• Assignment: When you reach the line containing "With r²SCAN+rVV10, we" in the entries below, start writing out each line exactly, and stop after the line containing "With r²SCAN, we obtain for LaYMgZn".
:::
First-principles data

With r²SCAN+rVV10, we obtain for Ca2LaBi5 in I4/mmm an absolute value of eQV_zz/h at the lanthanum nucleus of 7.50 MHz and a highest La NQR frequency of 1.61 MHz.
With r²SCAN, we obtain for AuNbS2 in P6_3/mmc an absolute value of eQV_zz/h at the sulfur nucleus of 9.03 MHz and a highest S NQR frequency of 4.52 MHz.
Calculations on InZrSe2 in C2/m with r²SCAN+rVV10 yield an absolute value of eQV_zz/h at the zirconium nucleus of 13.7 MHz, a highest Zr NQR frequency of 3.96 MHz, a principal EFG component Vzz at the Se site of 5.22 ×10²¹ V/m² and an EFG asymmetry parameter η at the Se site of 0.27.
With r²SCAN, we obtain for LaYMgZn in P4mm an absolute value of eQV_zz/h at the zinc nucleus of 2.15 MHz and a highest Zn NQR frequency of 0.645 MHz.
With r²SCAN, we obtain for Bi2MgPtO6 in P2_1/c an absolute value of eQV_zz/h at the magnesium nucleus of 3.24 MHz and a highest Mg NQR frequency of 0.870 MHz.
Calculations on CuAlI2Cl2 in C2 with r²SCAN+rVV10 yield an absolute value of eQV_zz/h at the aluminum nucleus of 1.85 MHz, a highest Al NQR frequency of 0.556 MHz, a principal EFG component Vzz at the I site of 39.5 ×10²¹ V/m², an EFG asymmetry parameter η at the I site of 0.78, an absolute value of eQV_zz/h at the iodine nucleus of 657 MHz and a highest I NQR frequency of 180 MHz.
Calculations on Ba8SbAs3Br4 in R-3m with r²SCAN+rVV10 yield an absolute value of eQV_zz/h at the arsenic nucleus of 24.6 MHz and a highest As NQR frequency of 12.5 MHz.
With r²SCAN, we obtain for Ca2Mg2Cu in Ibam an absolute value of eQV_zz/h at the magnesium nucleus of 2.81 MHz, a highest Mg NQR frequency of 0.835 MHz, a principal EFG component Vzz at the Cu site of 3.07 ×10²¹ V/m², an EFG asymmetry parameter η at the Cu site of 0.48, an absolute value of eQV_zz/h at the copper nucleus of 16.3 MHz and a highest Cu NQR frequency of 8.47 MHz.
:::
• Finished task:
With r²SCAN+rVV10, we obtain for Ca2LaBi5 in I4/mmm an absolute value of eQV_zz/h at the lanthanum nucleus of 7.50 MHz and a highest La NQR frequency of 1.61 MHz.
With r²SCAN, we obtain for AuNbS2 in P6_3/mmc an absolute value of eQV_zz/h at the sulfur nucleus of 9.03 MHz and a highest S NQR frequency of 4.52 MHz.
Calculations on InZrSe2 in C2/m with r²SCAN+rVV10 yield an absolute value of eQV_zz/h at the zirconium nucleus of 13.7 MHz, a highest Zr NQR frequency of 3.96 MHz, a principal EFG component Vzz at the Se site of 5.22 ×10²¹ V/m² and an EFG asymmetry parameter η at the Se site of 0.27.
With r²SCAN, we obtain for LaYMgZn in P4mm an absolute value of eQV_zz/h at the zinc nucleus of 2.15 MHz and a highest Zn NQR frequency of 0.645 MHz.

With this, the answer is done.